▶ **Your objective**: Search the records for the string "rSCAN", then copy each line that has it.

▶ **Collected data**:
Calculated properties

cubic LaTiO3 (Pm-3m), +1.2% biaxial strain in the (001) plane by r2SCAN+rVV10 → DOS within ~0.2 eV of EF 0.410 states/eV per atom, energy relative to the unstrained structure 3.313 meV/atom, avg. in-plane stress (+ = tension) 4.028 GPa
zincblende CrSe by PBEsol → DOS within ~0.2 eV of EF 0.659 states/eV per atom, average vF 4.396 10⁵ m/s, near-EF spin polarization 98.67 %, largest local magnetic moment (spin contribution) 3.730 μB, E − E(NiAs-type) 218.7 meV/atom [expt.: CrSe (phase not stated): ordered moment 2.9 μB (for Cr, in the basal plane, only the component perpendicular to c; non-collinear umbrella structure, total moment is larger, neutron diffraction)]
ZrNbFe2 (Amm2) by rSCAN → DOS within ~0.2 eV of EF 1.017 states/eV per atom, average vF 2.475 10⁵ m/s
ScGeSbTe4 (R3m), -2% (0001) biaxial strain by r2SCAN+rVV10 (remark: doubtful) → DOS within ~0.2 eV of EF 0.070 states/eV per atom
Sn2S2SeTe (P3m1), (0001)-plane biaxial strain: +2%, cell clamped out of plane by r2SCAN+rVV10 → DOS within ~0.2 eV of EF 0.195 states/eV per atom
CoNiIn (P3m1), +3% (0001) biaxial strain by LAK → DOS within ~0.2 eV of EF 0.504 states/eV per atom, near-EF spin polarization -36.63 %, largest local magnetic moment (spin contribution) 1.674 μB
MgIrAs2 (R3m) by MS2 → DOS within ~0.2 eV of EF 0.514 states/eV per atom, average vF 4.706 10⁵ m/s
GaCrP (P-62m), uniaxial [1-100] strain of +0.8% by RPBE → DOS within ~0.2 eV of EF 0.722 states/eV per atom, near-EF spin polarization -4.13 %, largest local magnetic moment (spin contribution) 0.813 μB
CaSrNb2O6 (P4/mmm) by revTPSS (remark: doubtful) → DOS within ~0.2 eV of EF 0.242 states/eV per atom
AuAlTe2 (P3m1) by WC → DOS within ~0.2 eV of EF 0.269 states/eV per atom, average vF 3.322 10⁵ m/s
Fe3MnPtNi (P4mm), -1.5% (001) biaxial strain by r2SCAN → DOS within ~0.2 eV of EF 0.436 states/eV per atom, near-EF spin polarization -4.37 %, largest local magnetic moment (spin contribution) 3.081 μB
ordered Ta0.5Nb0.5C (Pmmn), constrained to the TaNbN2 lattice by PBE → DOS within ~0.2 eV of EF 0.316 states/eV per atom
ZrMoSiGe (Pmmm) by TPSS → DOS within ~0.2 eV of EF 0.554 states/eV per atom, average vF 5.502 10⁵ m/s
Sb4S3Te3 (Immm) by rSCAN → DOS within ~0.2 eV of EF 0.568 states/eV per atom
cubic NbN by rVV10 → DOS within ~0.2 eV of EF 0.511 states/eV per atom, average vF 7.702 10⁵ m/s
BaAg5 (P6/mmm), +0.8% (0001) biaxial strain by PBEsol (remark: doubtful) → DOS within ~0.2 eV of EF 0.510 states/eV per atom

▶ **Written solution**:
ZrNbFe2 (Amm2) by rSCAN → DOS within ~0.2 eV of EF 1.017 states/eV per atom, average vF 2.475 10⁵ m/s
Sb4S3Te3 (Immm) by rSCAN → DOS within ~0.2 eV of EF 0.568 states/eV per atom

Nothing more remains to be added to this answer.